** Assigned task **
Copy, word for word, each line of the data below from the first through the line containing "A15 tungsten(110)/gallium antimonide", and stop there.
-- Opening Marker --
Surrogate-model predictions

P4/mmm TiAl(001) on P42/n Zr3Ge(100) by ML-estimated r2SCAN+rVV10 → work of separation 3.75 J/m²
P63/mmc V2AlC(0001) on F-43m AlAs(110) by ML-estimated r2SCAN+rVV10 (remark: this method failed a lab check: work of separation) → work of separation 2.86 J/m²
Fm-3m ScS(100) on F-43m GaSb(110) by ML-estimated r2SCAN+rVV10 (remark: this method failed a lab check: work of separation) → work of separation 0.71 J/m²
A15 tungsten(110)/gallium antimonide (110) stack by ML-estimated r2SCAN+rVV10 (remark: this method failed a lab check: work of separation) → work of separation 2.63 J/m²
indium(110)/TiPtGe(100) stack by ML-estimated r2SCAN+rVV10 (remark: this method failed a lab check: work of separation) → work of separation 1.97 J/m²
CoPt(101)/SrSn(010) stack by ML-estimated r2SCAN+rVV10 → work of separation 1.79 J/m²
interface between silver(001) and α-silicon nitride-structured silicon nitride (0001) by ML-estimated r2SCAN+rVV10 (remark: this method failed its lab check) → work of separation 0.96 J/m²
P63mc AlN(11-20) on F-43m CuCl(110) by ML-estimated r2SCAN+rVV10 → work of separation 1.1 J/m²
hafnium dodecaboride (110)/TmMg(110) stack by ML-estimated r2SCAN+rVV10 → work of separation 4.29 J/m²
platinum manganese (101)/NbPd₃(112) stack by ML-estimated r2SCAN+rVV10 → work of separation 3.96 J/m²
nickel(110)/niobium(110) stack by ML-estimated r2SCAN+rVV10 → work of separation 4.57 J/m²
LaZn(110)/InGaAs₂(100) [zincblende (110)] stack by ML-estimated r2SCAN+rVV10 (remark: this method failed a lab check: work of separation) → work of separation 1.84 J/m²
-- Closing Marker --
** Answer section **
Surrogate-model predictions

P4/mmm TiAl(001) on P42/n Zr3Ge(100) by ML-estimated r2SCAN+rVV10 → work of separation 3.75 J/m²
P63/mmc V2AlC(0001) on F-43m AlAs(110) by ML-estimated r2SCAN+rVV10 (remark: this method failed a lab check: work of separation) → work of separation 2.86 J/m²
Fm-3m ScS(100) on F-43m GaSb(110) by ML-estimated r2SCAN+rVV10 (remark: this method failed a lab check: work of separation) → work of separation 0.71 J/m²
A15 tungsten(110)/gallium antimonide (110) stack by ML-estimated r2SCAN+rVV10 (remark: this method failed a lab check: work of separation) → work of separation 2.63 J/m²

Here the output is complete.